◆ **TASK PROMPT**: The entries are given below. Output each one unchanged.

◆ **SUPPLIED MATERIAL**:
First-principles data

With r²SCAN, we obtain for SnFeGe (Ima2) (spins ferromagnetic) an electronic DOS in a window of about ±0.4 eV centered on the Fermi energy of 0.432 states/eV per atom, a spin polarisation in the vicinity of the Fermi level of -13.67 % and a largest local magnetic moment (spin contribution) of 2.032 μB.
Calculations on cubic La1 Ru4 Sb12 (Im-3) with GGA-PBEsol (remark: doubtful) yield an electronic DOS in a window of about ±0.4 eV centered on the Fermi energy of 0.298 states/eV per atom.
With PW91, we obtain for defect pyrochlore CsW2O6 an electronic DOS in a window of about ±0.4 eV centered on the Fermi energy of 0.503 states/eV per atom.
With LDA, we obtain for monoclinic ordered W0.25Mo0.75Te2 (Pm) an electronic DOS in a window of about ±0.4 eV centered on the Fermi energy of 0.360 states/eV per atom.
Calculations on monoclinic C1 Cr1 N1 Ti1 (Cm) ((001) plane strained biaxially by +2.4%) with LDA yield an electronic DOS in a window of about ±0.4 eV centered on the Fermi energy of 0.432 states/eV per atom and a largest local magnetic moment (spin contribution) of 1.733 μB.
With GGA-PBE, we obtain for trigonal C4 Ta3 W3 (P3m1) an electronic DOS in a window of about ±0.4 eV centered on the Fermi energy of 0.416 states/eV per atom.
Calculations on tetragonal Co1 Hf2 Mn1 (P4/mmm) (ordered P4/mmm structure with 33% unlike-atom pairs) with GGA-PBEsol yield an electronic DOS in a window of about ±0.4 eV centered on the Fermi energy of 0.685 states/eV per atom.
Calculations on monoclinic S2 Se6 Ta1 W3 (Pm) with LDA yield an electronic DOS in a window of about ±0.4 eV centered on the Fermi energy of 0.259 states/eV per atom.
With GGA-PBE, we obtain for tetragonal Hf1 O4 V1 (P-421m) (ferromagnetic) an electronic DOS in a window of about ±0.4 eV centered on the Fermi energy of 0.354 states/eV per atom, a spin polarisation in the vicinity of the Fermi level of 97.51 % and a largest local magnetic moment (spin contribution) of 0.805 μB.
With MS2, we obtain for orthorhombic Al3 As2 Ga3 N4 (Pmm2) an electronic DOS in a window of about ±0.4 eV centered on the Fermi energy of 0.103 states/eV per atom.
With BLYP+SOC, we obtain for trigonal C1 Pb1 Si1 Sn1 (P3m1) an electronic DOS in a window of about ±0.4 eV centered on the Fermi energy of 0.346 states/eV per atom.
Calculations on rhombohedral Co7 Mo3 Ti3 (R3m) ((11-20) plane strained biaxially by +1.5%) with GGA-PBEsol yield an electronic DOS in a window of about ±0.4 eV centered on the Fermi energy of 1.397 states/eV per atom, a strain-induced change in total energy of 7.642 meV/atom and a mean in-plane stress σ_∥ (positive = tensile) of 6.395 GPa.
Calculations on monoclinic Hf1 Mo1 Te4 (Pm) (at the lattice parameters of WMoTe4) with rVV10 yield an electronic DOS in a window of about ±0.4 eV centered on the Fermi energy of 0.399 states/eV per atom.
With rev-vdW-DF2, we obtain for FeNiSSe (Pmm2) (+2% biaxial strain in the (001) plane, other dimensions held) an electronic DOS in a window of about ±0.4 eV centered on the Fermi energy of 0.743 states/eV per atom, a largest local magnetic moment (spin contribution) of 2.058 μB, a strain-induced change in total energy of 5.075 meV/atom and a mean in-plane stress σ_∥ (positive = tensile) of 2.418 GPa.
In experiments on Fe1 S1 (hexagonal), the ordered moment is 4 μB (for Fe, neutron diffraction). With rev-vdW-DF2, we obtain for hexagonal Fe1 S1 (P-62c) an electronic DOS in a window of about ±0.4 eV centered on the Fermi energy of 1.025 states/eV per atom, a spin polarisation in the vicinity of the Fermi level of -26.15 %, a largest local magnetic moment (spin contribution) of 0.664 μB and an energy relative to the P63/mmc phase of -10.81 meV/atom.
Calculations on orthorhombic Co1 Fe1 Ni2 (Pmm2) (ε_biax = +2.4% in the (010) plane, all other strains zero) with GGA-PBEsol yield an electronic DOS in a window of about ±0.4 eV centered on the Fermi energy of 0.877 states/eV per atom, a spin polarisation in the vicinity of the Fermi level of -53.73 %, a largest local magnetic moment (spin contribution) of 2.809 μB and a mean in-plane stress σ_∥ (positive = tensile) of 10.49 GPa.
With LAK, we obtain for HfMo2TiO8 (Pm) (at 8 GPa) an electronic DOS in a window of about ±0.4 eV centered on the Fermi energy of 0.369 states/eV per atom.
Calculations on Co3Ni3Sn4TeS3 (Cm) (-1.6% uniaxial strain along [010]) with GGA-PBEsol yield an electronic DOS in a window of about ±0.4 eV centered on the Fermi energy of 0.650 states/eV per atom, a strain-induced change in total energy of 1.526 meV/atom and a stress along the uniaxial loading direction (positive for tension) of -1.991 GPa.
With r²SCAN, we obtain for Hf4AlN3 (P63/mmc) (+0.5% biaxial strain in the (0001) plane) an electronic DOS in a window of about ±0.4 eV centered on the Fermi energy of 0.230 states/eV per atom.
With rSCAN, we obtain for cubic As1 Au6 O8 P1 (P23) (at the lattice parameters of Ag6AsPO8) (remark: doubtful) an electronic DOS in a window of about ±0.4 eV centered on the Fermi energy of 0.225 states/eV per atom.
Calculations on tetragonal Al1 O4 V2 (I41/amd) with GGA-PBE (remark: doubtful) yield an electronic DOS in a window of about ±0.4 eV centered on the Fermi energy of 0.371 states/eV per atom.
Calculations on rhombohedral Co1 Ni2 Ru1 Si8 (R3m) (under +1.5% shear between [1-100] and [0001]) with GGA-PBE yield an electronic DOS in a window of about ±0.4 eV centered on the Fermi energy of 0.279 states/eV per atom.
With r²SCAN, we obtain for monoclinic C2 N5 Ti7 (C2/m) (ordered C2/m structure with 52% unlike-atom pairs) an electronic DOS in a window of about ±0.4 eV centered on the Fermi energy of 0.336 states/eV per atom.
With PBE+D3(BJ), we obtain for simple cubic Bi (Pm-3m) (remark: doubtful) an electronic DOS in a window of about ±0.4 eV centered on the Fermi energy of 0.638 states/eV per atom.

◆ **ANSWER TO THIS EXERCISE**:
First-principles data

With r²SCAN, we obtain for SnFeGe (Ima2) (spins ferromagnetic) an electronic DOS in a window of about ±0.4 eV centered on the Fermi energy of 0.432 states/eV per atom, a spin polarisation in the vicinity of the Fermi level of -13.67 % and a largest local magnetic moment (spin contribution) of 2.032 μB.
Calculations on cubic La1 Ru4 Sb12 (Im-3) with GGA-PBEsol (remark: doubtful) yield an electronic DOS in a window of about ±0.4 eV centered on the Fermi energy of 0.298 states/eV per atom.
With PW91, we obtain for defect pyrochlore CsW2O6 an electronic DOS in a window of about ±0.4 eV centered on the Fermi energy of 0.503 states/eV per atom.
With LDA, we obtain for monoclinic ordered W0.25Mo0.75Te2 (Pm) an electronic DOS in a window of about ±0.4 eV centered on the Fermi energy of 0.360 states/eV per atom.
Calculations on monoclinic C1 Cr1 N1 Ti1 (Cm) ((001) plane strained biaxially by +2.4%) with LDA yield an electronic DOS in a window of about ±0.4 eV centered on the Fermi energy of 0.432 states/eV per atom and a largest local magnetic moment (spin contribution) of 1.733 μB.
With GGA-PBE, we obtain for trigonal C4 Ta3 W3 (P3m1) an electronic DOS in a window of about ±0.4 eV centered on the Fermi energy of 0.416 states/eV per atom.
Calculations on tetragonal Co1 Hf2 Mn1 (P4/mmm) (ordered P4/mmm structure with 33% unlike-atom pairs) with GGA-PBEsol yield an electronic DOS in a window of about ±0.4 eV centered on the Fermi energy of 0.685 states/eV per atom.
Calculations on monoclinic S2 Se6 Ta1 W3 (Pm) with LDA yield an electronic DOS in a window of about ±0.4 eV centered on the Fermi energy of 0.259 states/eV per atom.
With GGA-PBE, we obtain for tetragonal Hf1 O4 V1 (P-421m) (ferromagnetic) an electronic DOS in a window of about ±0.4 eV centered on the Fermi energy of 0.354 states/eV per atom, a spin polarisation in the vicinity of the Fermi level of 97.51 % and a largest local magnetic moment (spin contribution) of 0.805 μB.
With MS2, we obtain for orthorhombic Al3 As2 Ga3 N4 (Pmm2) an electronic DOS in a window of about ±0.4 eV centered on the Fermi energy of 0.103 states/eV per atom.
With BLYP+SOC, we obtain for trigonal C1 Pb1 Si1 Sn1 (P3m1) an electronic DOS in a window of about ±0.4 eV centered on the Fermi energy of 0.346 states/eV per atom.
Calculations on rhombohedral Co7 Mo3 Ti3 (R3m) ((11-20) plane strained biaxially by +1.5%) with GGA-PBEsol yield an electronic DOS in a window of about ±0.4 eV centered on the Fermi energy of 1.397 states/eV per atom, a strain-induced change in total energy of 7.642 meV/atom and a mean in-plane stress σ_∥ (positive = tensile) of 6.395 GPa.
Calculations on monoclinic Hf1 Mo1 Te4 (Pm) (at the lattice parameters of WMoTe4) with rVV10 yield an electronic DOS in a window of about ±0.4 eV centered on the Fermi energy of 0.399 states/eV per atom.
With rev-vdW-DF2, we obtain for FeNiSSe (Pmm2) (+2% biaxial strain in the (001) plane, other dimensions held) an electronic DOS in a window of about ±0.4 eV centered on the Fermi energy of 0.743 states/eV per atom, a largest local magnetic moment (spin contribution) of 2.058 μB, a strain-induced change in total energy of 5.075 meV/atom and a mean in-plane stress σ_∥ (positive = tensile) of 2.418 GPa.
In experiments on Fe1 S1 (hexagonal), the ordered moment is 4 μB (for Fe, neutron diffraction). With rev-vdW-DF2, we obtain for hexagonal Fe1 S1 (P-62c) an electronic DOS in a window of about ±0.4 eV centered on the Fermi energy of 1.025 states/eV per atom, a spin polarisation in the vicinity of the Fermi level of -26.15 %, a largest local magnetic moment (spin contribution) of 0.664 μB and an energy relative to the P63/mmc phase of -10.81 meV/atom.
Calculations on orthorhombic Co1 Fe1 Ni2 (Pmm2) (ε_biax = +2.4% in the (010) plane, all other strains zero) with GGA-PBEsol yield an electronic DOS in a window of about ±0.4 eV centered on the Fermi energy of 0.877 states/eV per atom, a spin polarisation in the vicinity of the Fermi level of -53.73 %, a largest local magnetic moment (spin contribution) of 2.809 μB and a mean in-plane stress σ_∥ (positive = tensile) of 10.49 GPa.
With LAK, we obtain for HfMo2TiO8 (Pm) (at 8 GPa) an electronic DOS in a window of about ±0.4 eV centered on the Fermi energy of 0.369 states/eV per atom.
Calculations on Co3Ni3Sn4TeS3 (Cm) (-1.6% uniaxial strain along [010]) with GGA-PBEsol yield an electronic DOS in a window of about ±0.4 eV centered on the Fermi energy of 0.650 states/eV per atom, a strain-induced change in total energy of 1.526 meV/atom and a stress along the uniaxial loading direction (positive for tension) of -1.991 GPa.
With r²SCAN, we obtain for Hf4AlN3 (P63/mmc) (+0.5% biaxial strain in the (0001) plane) an electronic DOS in a window of about ±0.4 eV centered on the Fermi energy of 0.230 states/eV per atom.
With rSCAN, we obtain for cubic As1 Au6 O8 P1 (P23) (at the lattice parameters of Ag6AsPO8) (remark: doubtful) an electronic DOS in a window of about ±0.4 eV centered on the Fermi energy of 0.225 states/eV per atom.
Calculations on tetragonal Al1 O4 V2 (I41/amd) with GGA-PBE (remark: doubtful) yield an electronic DOS in a window of about ±0.4 eV centered on the Fermi energy of 0.371 states/eV per atom.
Calculations on rhombohedral Co1 Ni2 Ru1 Si8 (R3m) (under +1.5% shear between [1-100] and [0001]) with GGA-PBE yield an electronic DOS in a window of about ±0.4 eV centered on the Fermi energy of 0.279 states/eV per atom.
With r²SCAN, we obtain for monoclinic C2 N5 Ti7 (C2/m) (ordered C2/m structure with 52% unlike-atom pairs) an electronic DOS in a window of about ±0.4 eV centered on the Fermi energy of 0.336 states/eV per atom.
With PBE+D3(BJ), we obtain for simple cubic Bi (Pm-3m) (remark: doubtful) an electronic DOS in a window of about ±0.4 eV centered on the Fermi energy of 0.638 states/eV per atom.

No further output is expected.